- _Exercise goal_: Take each line of the listing that has the string "moment" and report it.

- _Records for processing_:
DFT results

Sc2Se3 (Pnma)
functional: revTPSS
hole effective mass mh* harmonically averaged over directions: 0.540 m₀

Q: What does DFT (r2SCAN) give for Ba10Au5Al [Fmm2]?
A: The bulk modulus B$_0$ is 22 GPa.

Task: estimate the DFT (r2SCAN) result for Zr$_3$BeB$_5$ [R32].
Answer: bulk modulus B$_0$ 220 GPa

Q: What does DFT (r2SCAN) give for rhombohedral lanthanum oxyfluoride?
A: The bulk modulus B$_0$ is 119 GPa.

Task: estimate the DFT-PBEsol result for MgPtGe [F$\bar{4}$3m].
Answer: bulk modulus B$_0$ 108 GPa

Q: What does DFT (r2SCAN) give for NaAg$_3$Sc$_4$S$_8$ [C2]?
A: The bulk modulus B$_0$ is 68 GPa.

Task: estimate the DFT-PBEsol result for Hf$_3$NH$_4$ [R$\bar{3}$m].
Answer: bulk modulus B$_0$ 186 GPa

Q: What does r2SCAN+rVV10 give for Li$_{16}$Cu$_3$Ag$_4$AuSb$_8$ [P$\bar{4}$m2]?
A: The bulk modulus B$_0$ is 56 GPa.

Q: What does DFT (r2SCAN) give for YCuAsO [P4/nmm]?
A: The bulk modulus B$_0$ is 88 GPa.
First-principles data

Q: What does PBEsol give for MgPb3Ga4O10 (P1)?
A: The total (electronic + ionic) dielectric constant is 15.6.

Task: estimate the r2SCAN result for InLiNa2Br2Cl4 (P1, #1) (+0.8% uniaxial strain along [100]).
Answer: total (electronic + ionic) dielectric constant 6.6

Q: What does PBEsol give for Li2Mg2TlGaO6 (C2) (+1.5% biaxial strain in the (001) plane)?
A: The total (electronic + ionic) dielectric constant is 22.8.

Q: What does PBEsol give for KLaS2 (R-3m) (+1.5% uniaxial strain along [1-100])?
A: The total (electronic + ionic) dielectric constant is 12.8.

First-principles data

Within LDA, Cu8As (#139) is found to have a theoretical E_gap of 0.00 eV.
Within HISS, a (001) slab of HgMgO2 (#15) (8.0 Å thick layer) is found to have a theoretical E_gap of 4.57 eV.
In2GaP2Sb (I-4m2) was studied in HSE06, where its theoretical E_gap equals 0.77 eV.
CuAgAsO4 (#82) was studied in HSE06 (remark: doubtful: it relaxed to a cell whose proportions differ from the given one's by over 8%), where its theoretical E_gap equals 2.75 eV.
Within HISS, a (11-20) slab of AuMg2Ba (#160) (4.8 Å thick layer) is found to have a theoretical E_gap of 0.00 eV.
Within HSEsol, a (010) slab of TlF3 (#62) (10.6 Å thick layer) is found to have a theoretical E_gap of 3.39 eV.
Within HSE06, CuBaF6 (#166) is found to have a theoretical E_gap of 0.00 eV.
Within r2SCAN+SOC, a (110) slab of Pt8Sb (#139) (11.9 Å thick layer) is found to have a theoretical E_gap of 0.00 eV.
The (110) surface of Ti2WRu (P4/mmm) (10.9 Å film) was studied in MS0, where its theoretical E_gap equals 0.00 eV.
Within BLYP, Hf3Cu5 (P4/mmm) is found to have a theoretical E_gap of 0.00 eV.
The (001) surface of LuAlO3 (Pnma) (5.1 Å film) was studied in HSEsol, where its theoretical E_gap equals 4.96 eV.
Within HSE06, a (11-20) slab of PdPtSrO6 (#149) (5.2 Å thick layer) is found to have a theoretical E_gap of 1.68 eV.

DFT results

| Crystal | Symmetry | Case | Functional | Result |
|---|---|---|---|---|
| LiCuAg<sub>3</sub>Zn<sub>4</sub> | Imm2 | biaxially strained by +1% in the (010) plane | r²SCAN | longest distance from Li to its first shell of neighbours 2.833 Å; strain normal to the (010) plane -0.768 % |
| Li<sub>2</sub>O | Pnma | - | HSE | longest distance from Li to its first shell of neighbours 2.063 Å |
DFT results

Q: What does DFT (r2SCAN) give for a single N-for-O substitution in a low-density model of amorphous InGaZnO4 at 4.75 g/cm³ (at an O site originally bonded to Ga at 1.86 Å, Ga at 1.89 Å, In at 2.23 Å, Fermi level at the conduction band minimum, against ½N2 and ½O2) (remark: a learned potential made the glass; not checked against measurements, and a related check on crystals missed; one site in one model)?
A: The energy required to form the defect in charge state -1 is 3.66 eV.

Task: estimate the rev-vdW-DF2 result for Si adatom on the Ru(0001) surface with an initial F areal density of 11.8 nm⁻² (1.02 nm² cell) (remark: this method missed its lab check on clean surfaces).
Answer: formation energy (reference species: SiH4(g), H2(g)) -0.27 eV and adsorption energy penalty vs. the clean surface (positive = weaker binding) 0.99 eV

==

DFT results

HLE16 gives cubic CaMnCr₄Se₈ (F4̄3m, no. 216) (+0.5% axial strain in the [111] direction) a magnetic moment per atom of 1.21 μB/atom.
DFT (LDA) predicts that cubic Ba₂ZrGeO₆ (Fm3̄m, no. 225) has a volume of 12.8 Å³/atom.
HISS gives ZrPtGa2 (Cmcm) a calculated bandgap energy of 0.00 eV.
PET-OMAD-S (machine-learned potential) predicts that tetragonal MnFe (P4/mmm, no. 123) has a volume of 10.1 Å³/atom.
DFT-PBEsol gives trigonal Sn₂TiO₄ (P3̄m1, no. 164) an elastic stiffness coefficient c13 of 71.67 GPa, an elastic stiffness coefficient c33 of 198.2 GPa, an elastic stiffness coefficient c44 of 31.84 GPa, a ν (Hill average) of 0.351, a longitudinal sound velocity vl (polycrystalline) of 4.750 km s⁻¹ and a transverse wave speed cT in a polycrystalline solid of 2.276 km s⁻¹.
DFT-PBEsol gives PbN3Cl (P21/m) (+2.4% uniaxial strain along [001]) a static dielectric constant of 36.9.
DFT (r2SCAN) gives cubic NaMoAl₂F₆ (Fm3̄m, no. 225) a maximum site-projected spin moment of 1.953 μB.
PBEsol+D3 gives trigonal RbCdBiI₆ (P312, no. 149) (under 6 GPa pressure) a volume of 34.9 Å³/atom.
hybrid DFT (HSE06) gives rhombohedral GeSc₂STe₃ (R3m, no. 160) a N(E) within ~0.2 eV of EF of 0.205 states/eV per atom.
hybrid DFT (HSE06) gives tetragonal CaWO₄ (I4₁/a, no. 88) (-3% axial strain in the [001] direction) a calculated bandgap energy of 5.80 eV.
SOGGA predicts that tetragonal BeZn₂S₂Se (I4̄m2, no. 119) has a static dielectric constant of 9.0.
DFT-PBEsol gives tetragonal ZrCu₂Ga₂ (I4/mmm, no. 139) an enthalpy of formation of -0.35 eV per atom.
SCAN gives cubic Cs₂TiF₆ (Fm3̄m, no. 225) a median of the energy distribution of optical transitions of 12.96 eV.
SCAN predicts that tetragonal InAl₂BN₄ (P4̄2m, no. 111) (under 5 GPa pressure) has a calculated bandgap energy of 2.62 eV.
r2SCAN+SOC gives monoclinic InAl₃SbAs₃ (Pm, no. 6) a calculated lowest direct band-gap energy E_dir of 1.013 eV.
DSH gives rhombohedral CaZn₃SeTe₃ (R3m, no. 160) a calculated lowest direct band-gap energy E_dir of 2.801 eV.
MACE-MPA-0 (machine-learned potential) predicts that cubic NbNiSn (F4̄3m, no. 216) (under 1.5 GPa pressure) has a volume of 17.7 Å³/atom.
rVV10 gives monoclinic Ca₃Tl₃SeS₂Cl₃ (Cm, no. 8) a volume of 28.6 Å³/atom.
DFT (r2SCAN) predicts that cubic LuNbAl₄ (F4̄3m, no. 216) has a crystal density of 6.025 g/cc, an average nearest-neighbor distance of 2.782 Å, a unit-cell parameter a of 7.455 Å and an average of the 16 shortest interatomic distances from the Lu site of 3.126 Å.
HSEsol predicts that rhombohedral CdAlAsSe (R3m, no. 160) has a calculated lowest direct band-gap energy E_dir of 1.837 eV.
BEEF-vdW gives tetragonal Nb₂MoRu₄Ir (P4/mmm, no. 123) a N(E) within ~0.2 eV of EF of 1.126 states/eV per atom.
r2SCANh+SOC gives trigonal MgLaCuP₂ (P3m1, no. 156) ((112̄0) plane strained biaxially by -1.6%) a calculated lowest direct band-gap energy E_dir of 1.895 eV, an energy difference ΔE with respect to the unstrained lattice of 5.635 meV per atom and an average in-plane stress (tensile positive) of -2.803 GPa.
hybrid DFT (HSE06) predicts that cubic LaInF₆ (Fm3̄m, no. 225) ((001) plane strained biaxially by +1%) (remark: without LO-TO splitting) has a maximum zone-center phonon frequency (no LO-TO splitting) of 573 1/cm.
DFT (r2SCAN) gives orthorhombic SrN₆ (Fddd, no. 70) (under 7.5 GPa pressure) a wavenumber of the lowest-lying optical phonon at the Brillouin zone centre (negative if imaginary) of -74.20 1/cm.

- _Exercise response_:
HLE16 gives cubic CaMnCr₄Se₈ (F4̄3m, no. 216) (+0.5% axial strain in the [111] direction) a magnetic moment per atom of 1.21 μB/atom.
DFT (r2SCAN) gives cubic NaMoAl₂F₆ (Fm3̄m, no. 225) a maximum site-projected spin moment of 1.953 μB.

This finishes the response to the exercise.